**Assigned task:**
Where the string "volume" occurs in the material below, report the whole line.

**Raw data:**
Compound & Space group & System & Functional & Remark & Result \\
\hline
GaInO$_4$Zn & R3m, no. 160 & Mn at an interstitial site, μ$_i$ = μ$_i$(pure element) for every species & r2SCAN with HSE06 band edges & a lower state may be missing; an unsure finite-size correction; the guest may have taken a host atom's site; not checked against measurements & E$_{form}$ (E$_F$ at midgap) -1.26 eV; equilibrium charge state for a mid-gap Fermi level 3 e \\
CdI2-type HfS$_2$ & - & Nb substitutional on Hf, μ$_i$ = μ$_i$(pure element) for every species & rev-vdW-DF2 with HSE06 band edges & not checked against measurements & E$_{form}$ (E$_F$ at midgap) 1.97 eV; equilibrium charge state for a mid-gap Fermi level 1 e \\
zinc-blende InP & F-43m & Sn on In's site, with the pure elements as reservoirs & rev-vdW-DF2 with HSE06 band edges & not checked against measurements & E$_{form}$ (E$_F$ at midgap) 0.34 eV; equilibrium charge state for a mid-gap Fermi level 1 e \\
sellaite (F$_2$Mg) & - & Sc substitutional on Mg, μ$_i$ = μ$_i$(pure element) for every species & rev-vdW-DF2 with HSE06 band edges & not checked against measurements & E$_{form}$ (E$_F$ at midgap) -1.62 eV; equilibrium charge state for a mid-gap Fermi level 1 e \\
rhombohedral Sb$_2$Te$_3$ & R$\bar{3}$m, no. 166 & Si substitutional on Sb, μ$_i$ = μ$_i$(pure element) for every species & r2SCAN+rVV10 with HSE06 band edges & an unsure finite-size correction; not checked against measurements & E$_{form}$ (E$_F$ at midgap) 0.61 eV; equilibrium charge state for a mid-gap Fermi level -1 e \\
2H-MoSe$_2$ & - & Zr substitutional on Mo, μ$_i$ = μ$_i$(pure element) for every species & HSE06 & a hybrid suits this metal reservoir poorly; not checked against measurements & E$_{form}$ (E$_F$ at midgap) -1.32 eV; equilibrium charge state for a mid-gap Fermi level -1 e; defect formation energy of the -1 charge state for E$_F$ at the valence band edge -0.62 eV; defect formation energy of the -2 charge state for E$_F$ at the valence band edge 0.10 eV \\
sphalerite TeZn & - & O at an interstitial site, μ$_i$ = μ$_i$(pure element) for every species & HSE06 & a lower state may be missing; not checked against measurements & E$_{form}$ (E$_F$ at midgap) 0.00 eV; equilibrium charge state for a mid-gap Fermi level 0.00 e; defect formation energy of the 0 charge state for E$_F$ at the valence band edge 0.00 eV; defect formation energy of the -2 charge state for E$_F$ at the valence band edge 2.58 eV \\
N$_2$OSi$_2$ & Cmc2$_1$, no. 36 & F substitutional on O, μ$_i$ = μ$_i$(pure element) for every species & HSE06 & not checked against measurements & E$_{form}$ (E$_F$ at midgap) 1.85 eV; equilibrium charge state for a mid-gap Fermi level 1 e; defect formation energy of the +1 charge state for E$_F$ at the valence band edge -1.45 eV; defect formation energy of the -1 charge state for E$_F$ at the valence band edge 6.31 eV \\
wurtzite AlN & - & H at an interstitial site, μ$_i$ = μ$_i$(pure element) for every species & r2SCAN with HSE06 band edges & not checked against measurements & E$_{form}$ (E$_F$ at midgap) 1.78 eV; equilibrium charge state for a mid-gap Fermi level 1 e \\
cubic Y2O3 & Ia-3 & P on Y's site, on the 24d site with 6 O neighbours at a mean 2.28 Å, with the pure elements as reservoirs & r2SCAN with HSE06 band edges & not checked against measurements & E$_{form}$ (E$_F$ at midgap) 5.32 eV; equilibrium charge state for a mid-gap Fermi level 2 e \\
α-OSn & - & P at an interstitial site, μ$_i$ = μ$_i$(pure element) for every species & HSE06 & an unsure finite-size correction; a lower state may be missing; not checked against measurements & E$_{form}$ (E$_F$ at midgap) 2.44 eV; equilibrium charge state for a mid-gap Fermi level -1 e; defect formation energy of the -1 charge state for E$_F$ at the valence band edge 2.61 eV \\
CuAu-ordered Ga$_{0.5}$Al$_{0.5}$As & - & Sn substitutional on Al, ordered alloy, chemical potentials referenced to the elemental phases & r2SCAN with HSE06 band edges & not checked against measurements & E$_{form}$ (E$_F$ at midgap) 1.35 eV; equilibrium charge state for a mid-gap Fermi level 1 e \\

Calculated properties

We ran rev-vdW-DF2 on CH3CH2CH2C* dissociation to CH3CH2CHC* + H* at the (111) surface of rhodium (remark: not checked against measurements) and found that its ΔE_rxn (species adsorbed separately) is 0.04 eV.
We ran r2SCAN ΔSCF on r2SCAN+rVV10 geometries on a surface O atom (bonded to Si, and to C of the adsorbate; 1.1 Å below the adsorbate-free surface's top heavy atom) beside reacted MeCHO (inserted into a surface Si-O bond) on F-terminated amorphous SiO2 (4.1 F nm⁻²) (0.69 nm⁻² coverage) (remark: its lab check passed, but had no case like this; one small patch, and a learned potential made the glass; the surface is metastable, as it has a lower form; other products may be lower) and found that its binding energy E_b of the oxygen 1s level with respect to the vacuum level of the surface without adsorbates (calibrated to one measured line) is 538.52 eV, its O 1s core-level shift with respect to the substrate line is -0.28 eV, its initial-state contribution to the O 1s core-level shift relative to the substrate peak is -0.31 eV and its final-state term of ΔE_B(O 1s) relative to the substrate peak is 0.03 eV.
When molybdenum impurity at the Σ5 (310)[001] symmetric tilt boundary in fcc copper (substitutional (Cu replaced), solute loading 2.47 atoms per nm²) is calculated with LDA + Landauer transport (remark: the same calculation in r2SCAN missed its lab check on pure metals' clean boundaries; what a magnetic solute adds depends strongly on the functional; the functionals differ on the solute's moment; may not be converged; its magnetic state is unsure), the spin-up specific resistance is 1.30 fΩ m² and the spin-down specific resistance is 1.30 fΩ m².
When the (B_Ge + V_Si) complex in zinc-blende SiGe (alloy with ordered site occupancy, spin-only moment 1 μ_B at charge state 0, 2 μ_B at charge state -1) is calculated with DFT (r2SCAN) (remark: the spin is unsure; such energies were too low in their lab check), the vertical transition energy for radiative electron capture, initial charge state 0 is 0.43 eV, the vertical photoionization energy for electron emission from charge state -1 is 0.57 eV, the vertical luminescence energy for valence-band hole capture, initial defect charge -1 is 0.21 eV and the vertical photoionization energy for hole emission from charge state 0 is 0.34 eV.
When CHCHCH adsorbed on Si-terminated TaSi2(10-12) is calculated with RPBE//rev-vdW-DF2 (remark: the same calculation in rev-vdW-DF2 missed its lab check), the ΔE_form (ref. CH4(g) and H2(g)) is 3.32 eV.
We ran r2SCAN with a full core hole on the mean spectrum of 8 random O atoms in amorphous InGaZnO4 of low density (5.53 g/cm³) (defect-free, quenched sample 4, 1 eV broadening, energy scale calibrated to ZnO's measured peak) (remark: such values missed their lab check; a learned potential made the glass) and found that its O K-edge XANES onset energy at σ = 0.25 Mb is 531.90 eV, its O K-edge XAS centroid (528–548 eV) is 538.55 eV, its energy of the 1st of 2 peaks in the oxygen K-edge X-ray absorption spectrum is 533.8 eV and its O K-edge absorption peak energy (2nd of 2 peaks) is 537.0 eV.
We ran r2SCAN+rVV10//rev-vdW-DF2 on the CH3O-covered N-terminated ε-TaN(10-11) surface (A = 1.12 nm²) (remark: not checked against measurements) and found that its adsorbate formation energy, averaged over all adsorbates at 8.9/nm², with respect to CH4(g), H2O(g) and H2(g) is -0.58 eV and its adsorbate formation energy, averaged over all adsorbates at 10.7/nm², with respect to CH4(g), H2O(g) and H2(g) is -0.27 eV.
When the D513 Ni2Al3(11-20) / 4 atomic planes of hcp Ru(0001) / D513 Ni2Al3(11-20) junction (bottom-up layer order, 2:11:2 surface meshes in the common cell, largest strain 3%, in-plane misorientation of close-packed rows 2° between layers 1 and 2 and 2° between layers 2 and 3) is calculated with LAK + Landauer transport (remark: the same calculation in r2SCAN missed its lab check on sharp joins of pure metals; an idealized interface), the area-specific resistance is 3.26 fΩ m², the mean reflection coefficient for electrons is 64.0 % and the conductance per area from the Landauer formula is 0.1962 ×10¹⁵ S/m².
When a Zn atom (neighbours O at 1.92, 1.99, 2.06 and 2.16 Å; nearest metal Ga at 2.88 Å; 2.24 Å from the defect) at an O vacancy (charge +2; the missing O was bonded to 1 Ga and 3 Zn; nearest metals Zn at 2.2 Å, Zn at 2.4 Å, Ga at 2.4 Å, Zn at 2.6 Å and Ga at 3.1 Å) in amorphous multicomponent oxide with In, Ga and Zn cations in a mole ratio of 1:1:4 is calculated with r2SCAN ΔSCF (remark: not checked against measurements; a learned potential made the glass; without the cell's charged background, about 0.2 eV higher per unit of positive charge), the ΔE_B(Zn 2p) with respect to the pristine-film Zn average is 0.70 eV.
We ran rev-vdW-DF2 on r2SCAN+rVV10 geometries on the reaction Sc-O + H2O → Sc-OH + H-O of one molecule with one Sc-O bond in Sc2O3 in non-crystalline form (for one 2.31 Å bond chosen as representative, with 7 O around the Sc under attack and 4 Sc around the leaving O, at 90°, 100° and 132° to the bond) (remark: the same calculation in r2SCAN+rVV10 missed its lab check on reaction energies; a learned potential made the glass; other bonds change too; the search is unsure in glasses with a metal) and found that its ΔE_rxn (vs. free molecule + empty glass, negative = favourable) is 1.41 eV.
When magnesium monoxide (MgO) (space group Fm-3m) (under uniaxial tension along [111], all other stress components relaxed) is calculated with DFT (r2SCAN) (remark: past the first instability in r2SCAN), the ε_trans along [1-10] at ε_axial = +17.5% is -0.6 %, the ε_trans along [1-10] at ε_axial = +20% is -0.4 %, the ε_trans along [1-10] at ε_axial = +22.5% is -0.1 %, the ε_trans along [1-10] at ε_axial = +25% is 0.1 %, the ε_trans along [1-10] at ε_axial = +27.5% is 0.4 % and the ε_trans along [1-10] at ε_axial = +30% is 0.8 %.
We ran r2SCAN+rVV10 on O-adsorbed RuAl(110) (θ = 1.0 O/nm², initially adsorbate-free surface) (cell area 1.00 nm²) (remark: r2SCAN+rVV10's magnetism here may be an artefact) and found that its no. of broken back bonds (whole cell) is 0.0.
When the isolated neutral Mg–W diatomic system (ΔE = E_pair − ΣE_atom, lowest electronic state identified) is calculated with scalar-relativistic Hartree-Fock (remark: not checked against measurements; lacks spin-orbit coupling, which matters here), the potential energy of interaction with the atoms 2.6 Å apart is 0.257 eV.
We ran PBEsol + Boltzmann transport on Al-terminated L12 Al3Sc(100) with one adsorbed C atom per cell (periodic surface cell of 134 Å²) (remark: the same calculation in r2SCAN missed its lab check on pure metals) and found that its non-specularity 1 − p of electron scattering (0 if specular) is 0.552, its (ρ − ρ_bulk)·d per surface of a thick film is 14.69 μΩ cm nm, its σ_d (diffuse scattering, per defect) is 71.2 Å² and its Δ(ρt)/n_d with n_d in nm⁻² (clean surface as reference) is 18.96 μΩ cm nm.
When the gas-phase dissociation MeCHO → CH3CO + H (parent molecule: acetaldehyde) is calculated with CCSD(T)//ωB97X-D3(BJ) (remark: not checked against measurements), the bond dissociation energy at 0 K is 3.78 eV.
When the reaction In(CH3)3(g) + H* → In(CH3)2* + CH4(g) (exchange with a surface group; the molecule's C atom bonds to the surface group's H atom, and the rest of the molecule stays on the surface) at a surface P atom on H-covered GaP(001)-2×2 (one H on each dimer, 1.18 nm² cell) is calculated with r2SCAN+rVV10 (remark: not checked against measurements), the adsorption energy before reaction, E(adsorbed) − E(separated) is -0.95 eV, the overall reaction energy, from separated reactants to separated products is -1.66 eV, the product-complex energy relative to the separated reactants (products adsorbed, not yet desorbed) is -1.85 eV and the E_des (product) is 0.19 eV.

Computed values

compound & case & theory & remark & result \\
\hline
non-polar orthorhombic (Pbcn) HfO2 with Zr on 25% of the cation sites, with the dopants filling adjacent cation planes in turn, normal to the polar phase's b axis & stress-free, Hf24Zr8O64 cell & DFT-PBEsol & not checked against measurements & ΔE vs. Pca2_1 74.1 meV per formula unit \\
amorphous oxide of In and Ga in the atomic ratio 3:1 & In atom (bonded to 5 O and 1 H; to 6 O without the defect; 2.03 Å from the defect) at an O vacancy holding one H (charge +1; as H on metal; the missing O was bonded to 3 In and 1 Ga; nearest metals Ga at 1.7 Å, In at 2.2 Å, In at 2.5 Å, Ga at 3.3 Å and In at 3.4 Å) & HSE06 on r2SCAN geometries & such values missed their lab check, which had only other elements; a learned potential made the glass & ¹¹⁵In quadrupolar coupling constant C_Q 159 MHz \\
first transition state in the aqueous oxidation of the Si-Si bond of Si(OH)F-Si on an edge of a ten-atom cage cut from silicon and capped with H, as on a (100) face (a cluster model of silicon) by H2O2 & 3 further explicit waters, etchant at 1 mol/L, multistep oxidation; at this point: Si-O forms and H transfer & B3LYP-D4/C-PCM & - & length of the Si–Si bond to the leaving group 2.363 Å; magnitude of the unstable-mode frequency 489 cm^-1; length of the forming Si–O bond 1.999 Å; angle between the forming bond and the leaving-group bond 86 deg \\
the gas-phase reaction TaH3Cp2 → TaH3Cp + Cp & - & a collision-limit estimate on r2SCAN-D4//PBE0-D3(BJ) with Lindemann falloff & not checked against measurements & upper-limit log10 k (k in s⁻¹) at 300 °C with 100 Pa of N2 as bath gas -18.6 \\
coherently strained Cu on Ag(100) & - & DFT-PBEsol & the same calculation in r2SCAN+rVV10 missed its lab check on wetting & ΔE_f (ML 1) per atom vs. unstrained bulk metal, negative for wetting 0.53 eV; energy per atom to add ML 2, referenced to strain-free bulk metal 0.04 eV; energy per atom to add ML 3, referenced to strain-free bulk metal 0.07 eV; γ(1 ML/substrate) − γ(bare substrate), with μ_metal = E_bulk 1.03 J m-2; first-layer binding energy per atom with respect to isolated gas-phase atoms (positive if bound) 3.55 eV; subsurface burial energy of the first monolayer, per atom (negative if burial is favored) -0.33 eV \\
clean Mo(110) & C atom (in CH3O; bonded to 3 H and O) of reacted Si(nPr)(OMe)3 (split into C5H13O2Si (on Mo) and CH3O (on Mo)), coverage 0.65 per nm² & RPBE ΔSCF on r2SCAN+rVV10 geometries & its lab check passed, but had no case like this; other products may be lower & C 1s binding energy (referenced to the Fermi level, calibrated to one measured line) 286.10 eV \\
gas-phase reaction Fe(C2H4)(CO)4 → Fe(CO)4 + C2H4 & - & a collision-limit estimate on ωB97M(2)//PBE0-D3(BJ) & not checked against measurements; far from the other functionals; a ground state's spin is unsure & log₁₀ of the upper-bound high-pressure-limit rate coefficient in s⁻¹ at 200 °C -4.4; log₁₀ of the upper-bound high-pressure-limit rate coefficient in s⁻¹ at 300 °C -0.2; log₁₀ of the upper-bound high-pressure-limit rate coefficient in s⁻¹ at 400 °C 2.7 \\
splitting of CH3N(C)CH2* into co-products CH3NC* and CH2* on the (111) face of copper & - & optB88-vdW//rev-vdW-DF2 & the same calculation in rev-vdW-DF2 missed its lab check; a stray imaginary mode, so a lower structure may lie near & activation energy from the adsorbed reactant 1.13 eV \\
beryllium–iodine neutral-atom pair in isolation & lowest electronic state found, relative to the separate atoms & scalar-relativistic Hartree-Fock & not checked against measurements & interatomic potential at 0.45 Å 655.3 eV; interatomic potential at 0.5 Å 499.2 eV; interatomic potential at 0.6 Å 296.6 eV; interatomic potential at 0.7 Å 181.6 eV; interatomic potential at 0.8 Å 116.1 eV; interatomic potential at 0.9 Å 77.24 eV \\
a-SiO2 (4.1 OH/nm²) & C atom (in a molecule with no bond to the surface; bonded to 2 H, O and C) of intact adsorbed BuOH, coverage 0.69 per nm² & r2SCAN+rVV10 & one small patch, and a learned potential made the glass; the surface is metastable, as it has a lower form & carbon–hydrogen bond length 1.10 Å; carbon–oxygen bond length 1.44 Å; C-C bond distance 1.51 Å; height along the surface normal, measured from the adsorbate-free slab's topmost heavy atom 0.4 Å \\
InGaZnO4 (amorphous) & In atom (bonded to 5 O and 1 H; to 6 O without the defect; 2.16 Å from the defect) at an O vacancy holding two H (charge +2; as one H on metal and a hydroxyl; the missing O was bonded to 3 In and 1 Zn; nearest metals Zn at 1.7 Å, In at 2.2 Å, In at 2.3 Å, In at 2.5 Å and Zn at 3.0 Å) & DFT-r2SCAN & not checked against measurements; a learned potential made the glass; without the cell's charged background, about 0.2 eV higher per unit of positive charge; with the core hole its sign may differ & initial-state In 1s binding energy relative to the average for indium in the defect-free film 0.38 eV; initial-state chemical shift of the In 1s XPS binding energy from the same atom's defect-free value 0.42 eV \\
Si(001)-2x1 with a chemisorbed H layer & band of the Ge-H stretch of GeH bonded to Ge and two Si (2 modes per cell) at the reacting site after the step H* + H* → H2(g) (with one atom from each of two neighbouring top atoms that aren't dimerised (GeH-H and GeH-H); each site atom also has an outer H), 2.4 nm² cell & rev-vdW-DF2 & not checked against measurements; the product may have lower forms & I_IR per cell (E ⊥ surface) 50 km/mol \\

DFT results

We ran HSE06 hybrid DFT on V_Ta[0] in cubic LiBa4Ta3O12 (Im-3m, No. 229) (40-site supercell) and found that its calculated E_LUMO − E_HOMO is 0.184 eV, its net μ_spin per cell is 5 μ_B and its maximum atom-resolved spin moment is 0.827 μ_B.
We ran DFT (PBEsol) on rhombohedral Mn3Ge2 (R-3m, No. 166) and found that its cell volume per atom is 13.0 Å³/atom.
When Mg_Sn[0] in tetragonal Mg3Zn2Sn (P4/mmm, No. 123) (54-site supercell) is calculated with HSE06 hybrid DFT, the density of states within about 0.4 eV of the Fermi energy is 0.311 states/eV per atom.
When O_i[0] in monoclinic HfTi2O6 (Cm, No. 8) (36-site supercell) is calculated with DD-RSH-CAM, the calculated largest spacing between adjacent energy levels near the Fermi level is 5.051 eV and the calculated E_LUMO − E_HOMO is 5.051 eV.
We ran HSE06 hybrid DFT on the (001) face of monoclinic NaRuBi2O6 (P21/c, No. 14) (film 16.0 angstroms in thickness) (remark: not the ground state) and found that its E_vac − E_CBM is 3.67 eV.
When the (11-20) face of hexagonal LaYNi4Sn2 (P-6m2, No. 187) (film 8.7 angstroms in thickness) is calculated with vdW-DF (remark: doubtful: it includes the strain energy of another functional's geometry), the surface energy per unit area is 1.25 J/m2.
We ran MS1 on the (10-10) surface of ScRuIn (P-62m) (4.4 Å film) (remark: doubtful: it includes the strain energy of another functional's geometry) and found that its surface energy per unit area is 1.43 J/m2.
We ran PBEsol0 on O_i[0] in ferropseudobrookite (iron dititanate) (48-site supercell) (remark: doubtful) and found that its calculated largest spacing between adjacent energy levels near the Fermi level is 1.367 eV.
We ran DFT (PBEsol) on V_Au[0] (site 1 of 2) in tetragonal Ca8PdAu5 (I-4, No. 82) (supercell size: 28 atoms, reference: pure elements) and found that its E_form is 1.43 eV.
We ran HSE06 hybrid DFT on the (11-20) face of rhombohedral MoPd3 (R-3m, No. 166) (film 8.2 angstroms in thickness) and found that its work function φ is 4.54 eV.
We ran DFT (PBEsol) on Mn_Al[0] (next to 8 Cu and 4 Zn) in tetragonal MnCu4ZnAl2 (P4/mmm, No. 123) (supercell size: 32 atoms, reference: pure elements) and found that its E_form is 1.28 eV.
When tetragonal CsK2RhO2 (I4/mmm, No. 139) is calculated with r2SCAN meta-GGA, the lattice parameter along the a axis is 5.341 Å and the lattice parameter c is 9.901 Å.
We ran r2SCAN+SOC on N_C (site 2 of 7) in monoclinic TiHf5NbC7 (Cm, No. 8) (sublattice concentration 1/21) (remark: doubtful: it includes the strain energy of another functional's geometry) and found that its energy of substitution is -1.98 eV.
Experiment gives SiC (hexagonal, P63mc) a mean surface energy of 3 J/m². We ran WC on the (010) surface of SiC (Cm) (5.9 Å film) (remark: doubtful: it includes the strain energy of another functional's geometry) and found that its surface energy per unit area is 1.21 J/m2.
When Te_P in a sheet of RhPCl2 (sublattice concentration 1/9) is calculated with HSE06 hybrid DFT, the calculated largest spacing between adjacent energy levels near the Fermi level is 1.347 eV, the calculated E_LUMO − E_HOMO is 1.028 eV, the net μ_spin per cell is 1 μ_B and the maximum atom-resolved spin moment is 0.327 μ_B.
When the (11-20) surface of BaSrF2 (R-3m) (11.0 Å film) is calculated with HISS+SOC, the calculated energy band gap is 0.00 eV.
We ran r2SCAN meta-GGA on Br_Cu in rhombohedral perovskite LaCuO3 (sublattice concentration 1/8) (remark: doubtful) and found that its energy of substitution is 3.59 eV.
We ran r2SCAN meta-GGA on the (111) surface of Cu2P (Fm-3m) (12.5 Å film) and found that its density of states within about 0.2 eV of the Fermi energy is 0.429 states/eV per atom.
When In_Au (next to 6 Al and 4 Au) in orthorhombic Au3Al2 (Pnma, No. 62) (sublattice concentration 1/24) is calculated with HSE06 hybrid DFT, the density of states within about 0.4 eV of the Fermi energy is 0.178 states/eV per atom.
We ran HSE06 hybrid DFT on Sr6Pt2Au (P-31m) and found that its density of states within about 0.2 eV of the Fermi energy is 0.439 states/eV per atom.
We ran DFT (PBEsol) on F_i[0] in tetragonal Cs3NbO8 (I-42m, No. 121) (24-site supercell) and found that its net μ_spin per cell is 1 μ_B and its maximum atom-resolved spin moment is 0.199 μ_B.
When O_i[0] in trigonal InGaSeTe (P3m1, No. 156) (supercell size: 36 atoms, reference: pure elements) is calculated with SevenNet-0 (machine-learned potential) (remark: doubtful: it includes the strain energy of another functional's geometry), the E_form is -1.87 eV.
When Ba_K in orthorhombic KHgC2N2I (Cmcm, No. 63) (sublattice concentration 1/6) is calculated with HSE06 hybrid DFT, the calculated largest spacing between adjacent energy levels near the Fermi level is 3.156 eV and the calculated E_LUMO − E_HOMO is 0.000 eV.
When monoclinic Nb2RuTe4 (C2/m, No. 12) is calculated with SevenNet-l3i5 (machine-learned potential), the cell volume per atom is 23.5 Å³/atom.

**Result for this exercise:**
We ran DFT (PBEsol) on rhombohedral Mn3Ge2 (R-3m, No. 166) and found that its cell volume per atom is 13.0 Å³/atom.
When monoclinic Nb2RuTe4 (C2/m, No. 12) is calculated with SevenNet-l3i5 (machine-learned potential), the cell volume per atom is 23.5 Å³/atom.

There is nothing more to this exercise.